* **Exercise details**
Please write out each entry below exactly as it appears.

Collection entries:

First-principles data

Cd2SeTe(11-20) surface (P3m1, No. 156), thickness t = 6.8 Å; LDA; surface energy σ 0.4 J/m^2
NiAl5 (Cmmm), (100) surface, 7.8 Å film; EAM (force field); surface energy σ 1.1 J/m^2
In2NP(11-20) surface (P3m1, No. 156), thickness t = 3.9 Å; PET-OMAD-S (machine-learned potential); surface energy σ 0.5 J/m^2
zinc tungstate (ZnWO4) (P2/c, No. 13), (010) surface plane, thickness t = 17.5 Å; PBE; surface energy σ 0.2 J/m^2
PtBi2 (I4/mmm), (100) surface, 8.5 Å film; PET-MAD-S 1.6 (machine-learned potential); surface energy σ 0.5 J/m^2
θ-Al2Cu(101) surface (I4/mcm, No. 140), thickness t = 5.6 Å; PBEsol; surface energy σ 1.3 J/m^2
InGaAl2N4(11-20) surface (P3m1, No. 156), thickness t = 4.9 Å; MACE-MPA-0 (machine-learned potential); surface energy σ 1.6 J/m^2
Al2NP(11-20) surface (P3m1, No. 156), thickness t = 7.0 Å; revPBE (remark: doubtful: it includes the strain energy of another functional's geometry); surface energy σ 0.3 J/m^2
Ag (Fm-3m), (110) surface, 13.2 Å film; SCC-DFTB (tight binding); surface energy σ 1.2 J/m^2 [expt.: Ag (Fm-3m): mean surface energy 1.1 J/m² (solid-vapour, at the melting point)]
In4GaSb5 (I-4m2), (100) surface, 9.3 Å film; optB88-vdW (remark: doubtful: it includes the strain energy of another functional's geometry); surface energy σ 0.5 J/m^2
cobalt diarsenide (CoAs2) (P2_1/c, No. 14), (001) surface plane, thickness t = 5.3 Å; PET-OMat-S (machine-learned potential); surface energy σ 0.8 J/m^2
Zn5S2Se2Te(11-20) surface (R3m, No. 160), thickness t = 4.0 Å; PBE (remark: doubtful: it includes the strain energy of another functional's geometry); surface energy σ 0.3 J/m^2
PdP2 (C2/c), (100) surface, 5.9 Å film; PET-OMAD-S+D3(BJ) (machine-learned potential); surface energy σ 1.4 J/m^2
BiSb (P2/c), (001) surface, 6.4 Å film; PET-MAD-S 1.6 (machine-learned potential); surface energy σ 0.2 J/m^2
AuCuSn8(010) surface (C222, No. 21), thickness t = 5.8 Å; r2SCAN (remark: doubtful: it includes the strain energy of another functional's geometry); surface energy σ 0.3 J/m^2
CaCu2ZrSn2(11-20) surface (R3m, No. 160), thickness t = 9.0 Å; MACE-MPA-0 (machine-learned potential); surface energy σ 1.1 J/m^2
GaAlN2(11-20) surface (R-3m, No. 166), thickness t = 7.3 Å; LDA (remark: doubtful: it includes the strain energy of another functional's geometry); surface energy σ 2.8 J/m^2
KLiZnS2(100) surface (I-4m2, No. 119), thickness t = 3.9 Å; MS2 (remark: doubtful: it includes the strain energy of another functional's geometry); surface energy σ 0.4 J/m^2
SnSi4C3Ge2(11-20) surface (P3m1, No. 156), thickness t = 5.2 Å; PBE+D3(BJ) (remark: doubtful: it includes the strain energy of another functional's geometry); surface energy σ 1.1 J/m^2
A-gadolinia(0001) surface, thickness t = 5.8 Å; r2SCAN+rVV10 (remark: doubtful: it includes the strain energy of another functional's geometry); surface energy σ 1.1 J/m^2
titanium nitride (TiN), (110) surface plane, thickness t = 7.5 Å; PET-OMat-S (machine-learned potential); surface energy σ 2.7 J/m^2
MgIn2 (C2/m), (010) surface, 10.8 Å film; PET-OMat-S (machine-learned potential); surface energy σ 0.5 J/m^2
Cd2Zn3Se2Te3(11-20) surface (R3m, No. 160), thickness t = 6.6 Å; MACE-MPA-0 (machine-learned potential); surface energy σ 0.2 J/m^2
RbAuS(100) surface (Cmcm, No. 63), thickness t = 6.6 Å; PBEsol; surface energy σ 0.2 J/m^2
CaCo2As2(101) surface (I4/mmm, No. 139), thickness t = 3.7 Å; MACE-MPA-0 (machine-learned potential); surface energy σ 1.0 J/m^2
θ-tantalum nitride(11-20) surface (P-6m2, No. 187), thickness t = 4.4 Å; PBEsol; surface energy σ 3.5 J/m^2
BeZnSnGeP4(100) surface (I-4, No. 82), thickness t = 5.4 Å; r2SCAN (remark: doubtful: it includes the strain energy of another functional's geometry); surface energy σ 1.1 J/m^2
MgScPtSi (P63mc), (10-10) surface, 7.5 Å film; PBEsol; surface energy σ 1.6 J/m^2
2H-zinc selenide(10-10) surface, thickness t = 14.0 Å; Stillinger-Weber (force field); surface energy σ 0.8 J/m^2 [expt.: ZnSe (F-43m): surface energy 0.6 J/m² ((110) face, fracture energy, fracture experiments)]
TaWMo (Fmm2), (100) surface, 4.8 Å film; EAM (force field); surface energy σ 2.6 J/m^2
rutile germania(100) surface, thickness t = 13.3 Å; PBEsol; surface energy σ 1.1 J/m^2
TaW(010) surface (Cmmm, No. 65), thickness t = 4.6 Å; PET-OMAD-S (machine-learned potential); surface energy σ 2.9 J/m^2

* **Final answer**
First-principles data

Cd2SeTe(11-20) surface (P3m1, No. 156), thickness t = 6.8 Å; LDA; surface energy σ 0.4 J/m^2
NiAl5 (Cmmm), (100) surface, 7.8 Å film; EAM (force field); surface energy σ 1.1 J/m^2
In2NP(11-20) surface (P3m1, No. 156), thickness t = 3.9 Å; PET-OMAD-S (machine-learned potential); surface energy σ 0.5 J/m^2
zinc tungstate (ZnWO4) (P2/c, No. 13), (010) surface plane, thickness t = 17.5 Å; PBE; surface energy σ 0.2 J/m^2
PtBi2 (I4/mmm), (100) surface, 8.5 Å film; PET-MAD-S 1.6 (machine-learned potential); surface energy σ 0.5 J/m^2
θ-Al2Cu(101) surface (I4/mcm, No. 140), thickness t = 5.6 Å; PBEsol; surface energy σ 1.3 J/m^2
InGaAl2N4(11-20) surface (P3m1, No. 156), thickness t = 4.9 Å; MACE-MPA-0 (machine-learned potential); surface energy σ 1.6 J/m^2
Al2NP(11-20) surface (P3m1, No. 156), thickness t = 7.0 Å; revPBE (remark: doubtful: it includes the strain energy of another functional's geometry); surface energy σ 0.3 J/m^2
Ag (Fm-3m), (110) surface, 13.2 Å film; SCC-DFTB (tight binding); surface energy σ 1.2 J/m^2 [expt.: Ag (Fm-3m): mean surface energy 1.1 J/m² (solid-vapour, at the melting point)]
In4GaSb5 (I-4m2), (100) surface, 9.3 Å film; optB88-vdW (remark: doubtful: it includes the strain energy of another functional's geometry); surface energy σ 0.5 J/m^2
cobalt diarsenide (CoAs2) (P2_1/c, No. 14), (001) surface plane, thickness t = 5.3 Å; PET-OMat-S (machine-learned potential); surface energy σ 0.8 J/m^2
Zn5S2Se2Te(11-20) surface (R3m, No. 160), thickness t = 4.0 Å; PBE (remark: doubtful: it includes the strain energy of another functional's geometry); surface energy σ 0.3 J/m^2
PdP2 (C2/c), (100) surface, 5.9 Å film; PET-OMAD-S+D3(BJ) (machine-learned potential); surface energy σ 1.4 J/m^2
BiSb (P2/c), (001) surface, 6.4 Å film; PET-MAD-S 1.6 (machine-learned potential); surface energy σ 0.2 J/m^2
AuCuSn8(010) surface (C222, No. 21), thickness t = 5.8 Å; r2SCAN (remark: doubtful: it includes the strain energy of another functional's geometry); surface energy σ 0.3 J/m^2
CaCu2ZrSn2(11-20) surface (R3m, No. 160), thickness t = 9.0 Å; MACE-MPA-0 (machine-learned potential); surface energy σ 1.1 J/m^2
GaAlN2(11-20) surface (R-3m, No. 166), thickness t = 7.3 Å; LDA (remark: doubtful: it includes the strain energy of another functional's geometry); surface energy σ 2.8 J/m^2
KLiZnS2(100) surface (I-4m2, No. 119), thickness t = 3.9 Å; MS2 (remark: doubtful: it includes the strain energy of another functional's geometry); surface energy σ 0.4 J/m^2
SnSi4C3Ge2(11-20) surface (P3m1, No. 156), thickness t = 5.2 Å; PBE+D3(BJ) (remark: doubtful: it includes the strain energy of another functional's geometry); surface energy σ 1.1 J/m^2
A-gadolinia(0001) surface, thickness t = 5.8 Å; r2SCAN+rVV10 (remark: doubtful: it includes the strain energy of another functional's geometry); surface energy σ 1.1 J/m^2
titanium nitride (TiN), (110) surface plane, thickness t = 7.5 Å; PET-OMat-S (machine-learned potential); surface energy σ 2.7 J/m^2
MgIn2 (C2/m), (010) surface, 10.8 Å film; PET-OMat-S (machine-learned potential); surface energy σ 0.5 J/m^2
Cd2Zn3Se2Te3(11-20) surface (R3m, No. 160), thickness t = 6.6 Å; MACE-MPA-0 (machine-learned potential); surface energy σ 0.2 J/m^2
RbAuS(100) surface (Cmcm, No. 63), thickness t = 6.6 Å; PBEsol; surface energy σ 0.2 J/m^2
CaCo2As2(101) surface (I4/mmm, No. 139), thickness t = 3.7 Å; MACE-MPA-0 (machine-learned potential); surface energy σ 1.0 J/m^2
θ-tantalum nitride(11-20) surface (P-6m2, No. 187), thickness t = 4.4 Å; PBEsol; surface energy σ 3.5 J/m^2
BeZnSnGeP4(100) surface (I-4, No. 82), thickness t = 5.4 Å; r2SCAN (remark: doubtful: it includes the strain energy of another functional's geometry); surface energy σ 1.1 J/m^2
MgScPtSi (P63mc), (10-10) surface, 7.5 Å film; PBEsol; surface energy σ 1.6 J/m^2
2H-zinc selenide(10-10) surface, thickness t = 14.0 Å; Stillinger-Weber (force field); surface energy σ 0.8 J/m^2 [expt.: ZnSe (F-43m): surface energy 0.6 J/m² ((110) face, fracture energy, fracture experiments)]
TaWMo (Fmm2), (100) surface, 4.8 Å film; EAM (force field); surface energy σ 2.6 J/m^2
rutile germania(100) surface, thickness t = 13.3 Å; PBEsol; surface energy σ 1.1 J/m^2
TaW(010) surface (Cmmm, No. 65), thickness t = 4.6 Å; PET-OMAD-S (machine-learned potential); surface energy σ 2.9 J/m^2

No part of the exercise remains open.